Each of the lines below must be retyped character for character.

→ **Records to process**:
=== Section Start ===

DFT results

| Crystal | Case | Method | Remark | Result |
|---|---|---|---|---|
| calcium–arsenic neutral-atom pair in isolation | lowest electronic state found, relative to the separated-atom limit | scalar-relativistic ωB97M-V | not checked against measurements | interaction potential at an internuclear distance of 0.2 Å 12007.0 eV; interaction potential at an internuclear distance of 0.25 Å 7318.3 eV; interaction potential at an internuclear distance of 0.3 Å 4748.0 eV; interaction potential at an internuclear distance of 0.35 Å 3260.1 eV; interaction potential at an internuclear distance of 0.4 Å 2342.7 eV; interaction potential at an internuclear distance of 0.45 Å 1693.3 eV |
| gas-phase reaction H2O + Si(OH)3(Si(OH)3) → SiH(OH)3 + Si(OH)4 | second reactant: a molecular model of an oxygen vacancy, which is an Si-Si bond; surface modeled: silica | ωB97X-D3(BJ) | - | distance between the H and O atoms of the reacting bond in the first reactant 0.96 Å; Mayer bond order of the first reactant's reacting hydrogen–oxygen bond 1.00; reacting Si–Si bond distance in reactant 2 2.32 Å; Mayer bond order of the reacting Si–Si bond in the second reactant 0.88; Hirshfeld atomic charge of Si at the reaction center in reactant 2 0.42 e |
| O interstitial in amorphous In-Ga-Zn-O (In:Ga:Zn = 2:1:1) | EF = E_CBM, μ_O = ½E(O2), peroxide site, bond lengths at q = 0: O(1)–Ga 2.09 Å, O(1)–In 2.29 Å, O(2)–In 2.18 and 2.19 Å | HISS | a learned potential made the glass; not checked against measurements, and a related check on crystals missed; a single hole may be bound too weakly; one site in one model | formation energy at charge -1 -0.07 eV |
| a-InGaO (In:Ga = 1:1) | O atom (neighbours Ga at 1.84 Å (which has 4 O), In at 2.05 Å (3 O), In at 2.19 Å (5 O); 1.9 Å from the defect) at an O vacancy holding one H (charge 0; as H on metal; the missing O was bonded to 3 In and 1 Ga; nearest metals In at 1.6 Å, Ga at 2.2 Å, In at 2.3 Å, In at 3.3 Å and Ga at 3.6 Å) | DFT-r2SCAN | not checked against measurements; a learned potential made the glass; this form is never the stable one in HSE06 | ¹⁷O isotropic hfcc -36.5 MHz; ¹⁷O hyperfine coupling Axx (smallest-magnitude principal value) -22.0 MHz; intermediate-magnitude principal value of the ¹⁷O hyperfine tensor -22.2 MHz; ¹⁷O HFC tensor principal value of greatest magnitude -65.3 MHz |
| AlN(0001) with θ(NH2) = 0.75 and θ(NH3) = 0.25 per top-layer Al atom | reaction N-H* + Mo(cht)(CO)3 → N-Mo(CO)3(cht·H)* (Mo(cht)(CO)3 = tricarbonyl(cycloheptatriene)molybdenum), simulation cell cross-section 1.00 nm² | r2SCAN+rVV10 | the polar slab has an unscreened field | dTS(H–C) of the bond formed in the reaction 1.21 Å; dTS(Mo–N) of the bond formed in the reaction 4.17 Å; dTS(N–H) of the bond cleaved in the reaction 1.63 Å; lower bound on ν_imag of the transition state 193 cm-1 |
| clean (110) surface of molybdenum | surface Mo atom (bonded to H and 10 Mo, and to Si of the adsorbate; 0.1 Å above the adsorbate-free surface's top heavy atom; one of 6 alike) beside intact adsorbed trisilylamine, at a coverage of 0.89/nm² | RPBE ΔSCF on r2SCAN+rVV10 geometries | its lab check passed, but had no case like this; partly dissociated, with a bond stretched by over 18%; at best metastable, as a reacted form is lower | Mo 3d5/2 core-level binding energy relative to EF (calibrated against one experimental peak) 227.69 eV; ΔBE(Mo 3d5/2) vs. the substrate peak -0.21 eV |
| gas-phase reaction SiH2Br2 + H2O → SiHBr2(OH) + H2 | - | r2SCAN-D4//PBE0-D3(BJ) | - | 298 K reaction enthalpy -101.0 kJ/mol |
| free-standing (001) slab of polar orthorhombic (Pca21) Hf0.5Zr0.5O2 with 6 cation layers | polar c axis, alternating Hf and Zr planes, 1×2 supercell, 1 F⁻ adsorbed on the positive surface and 1 O replaced by F on the negative surface per 53 Å² cell | PBEsol on r2SCAN+rVV10 geometries | not checked against measurements; includes the effect of the field from its faces' net charge; rough, as the bare film leaves this phase | reaction energy ΔEr of the bare film with HF, releasing H2O, per pair of charges placed on the faces (negative if exothermic) -1.050 eV |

=== Section End ===

→ **Expected answer**:
DFT results

| Crystal | Case | Method | Remark | Result |
|---|---|---|---|---|
| calcium–arsenic neutral-atom pair in isolation | lowest electronic state found, relative to the separated-atom limit | scalar-relativistic ωB97M-V | not checked against measurements | interaction potential at an internuclear distance of 0.2 Å 12007.0 eV; interaction potential at an internuclear distance of 0.25 Å 7318.3 eV; interaction potential at an internuclear distance of 0.3 Å 4748.0 eV; interaction potential at an internuclear distance of 0.35 Å 3260.1 eV; interaction potential at an internuclear distance of 0.4 Å 2342.7 eV; interaction potential at an internuclear distance of 0.45 Å 1693.3 eV |
| gas-phase reaction H2O + Si(OH)3(Si(OH)3) → SiH(OH)3 + Si(OH)4 | second reactant: a molecular model of an oxygen vacancy, which is an Si-Si bond; surface modeled: silica | ωB97X-D3(BJ) | - | distance between the H and O atoms of the reacting bond in the first reactant 0.96 Å; Mayer bond order of the first reactant's reacting hydrogen–oxygen bond 1.00; reacting Si–Si bond distance in reactant 2 2.32 Å; Mayer bond order of the reacting Si–Si bond in the second reactant 0.88; Hirshfeld atomic charge of Si at the reaction center in reactant 2 0.42 e |
| O interstitial in amorphous In-Ga-Zn-O (In:Ga:Zn = 2:1:1) | EF = E_CBM, μ_O = ½E(O2), peroxide site, bond lengths at q = 0: O(1)–Ga 2.09 Å, O(1)–In 2.29 Å, O(2)–In 2.18 and 2.19 Å | HISS | a learned potential made the glass; not checked against measurements, and a related check on crystals missed; a single hole may be bound too weakly; one site in one model | formation energy at charge -1 -0.07 eV |
| a-InGaO (In:Ga = 1:1) | O atom (neighbours Ga at 1.84 Å (which has 4 O), In at 2.05 Å (3 O), In at 2.19 Å (5 O); 1.9 Å from the defect) at an O vacancy holding one H (charge 0; as H on metal; the missing O was bonded to 3 In and 1 Ga; nearest metals In at 1.6 Å, Ga at 2.2 Å, In at 2.3 Å, In at 3.3 Å and Ga at 3.6 Å) | DFT-r2SCAN | not checked against measurements; a learned potential made the glass; this form is never the stable one in HSE06 | ¹⁷O isotropic hfcc -36.5 MHz; ¹⁷O hyperfine coupling Axx (smallest-magnitude principal value) -22.0 MHz; intermediate-magnitude principal value of the ¹⁷O hyperfine tensor -22.2 MHz; ¹⁷O HFC tensor principal value of greatest magnitude -65.3 MHz |
| AlN(0001) with θ(NH2) = 0.75 and θ(NH3) = 0.25 per top-layer Al atom | reaction N-H* + Mo(cht)(CO)3 → N-Mo(CO)3(cht·H)* (Mo(cht)(CO)3 = tricarbonyl(cycloheptatriene)molybdenum), simulation cell cross-section 1.00 nm² | r2SCAN+rVV10 | the polar slab has an unscreened field | dTS(H–C) of the bond formed in the reaction 1.21 Å; dTS(Mo–N) of the bond formed in the reaction 4.17 Å; dTS(N–H) of the bond cleaved in the reaction 1.63 Å; lower bound on ν_imag of the transition state 193 cm-1 |
| clean (110) surface of molybdenum | surface Mo atom (bonded to H and 10 Mo, and to Si of the adsorbate; 0.1 Å above the adsorbate-free surface's top heavy atom; one of 6 alike) beside intact adsorbed trisilylamine, at a coverage of 0.89/nm² | RPBE ΔSCF on r2SCAN+rVV10 geometries | its lab check passed, but had no case like this; partly dissociated, with a bond stretched by over 18%; at best metastable, as a reacted form is lower | Mo 3d5/2 core-level binding energy relative to EF (calibrated against one experimental peak) 227.69 eV; ΔBE(Mo 3d5/2) vs. the substrate peak -0.21 eV |
| gas-phase reaction SiH2Br2 + H2O → SiHBr2(OH) + H2 | - | r2SCAN-D4//PBE0-D3(BJ) | - | 298 K reaction enthalpy -101.0 kJ/mol |
| free-standing (001) slab of polar orthorhombic (Pca21) Hf0.5Zr0.5O2 with 6 cation layers | polar c axis, alternating Hf and Zr planes, 1×2 supercell, 1 F⁻ adsorbed on the positive surface and 1 O replaced by F on the negative surface per 53 Å² cell | PBEsol on r2SCAN+rVV10 geometries | not checked against measurements; includes the effect of the field from its faces' net charge; rough, as the bare film leaves this phase | reaction energy ΔEr of the bare film with HF, releasing H2O, per pair of charges placed on the faces (negative if exothermic) -1.050 eV |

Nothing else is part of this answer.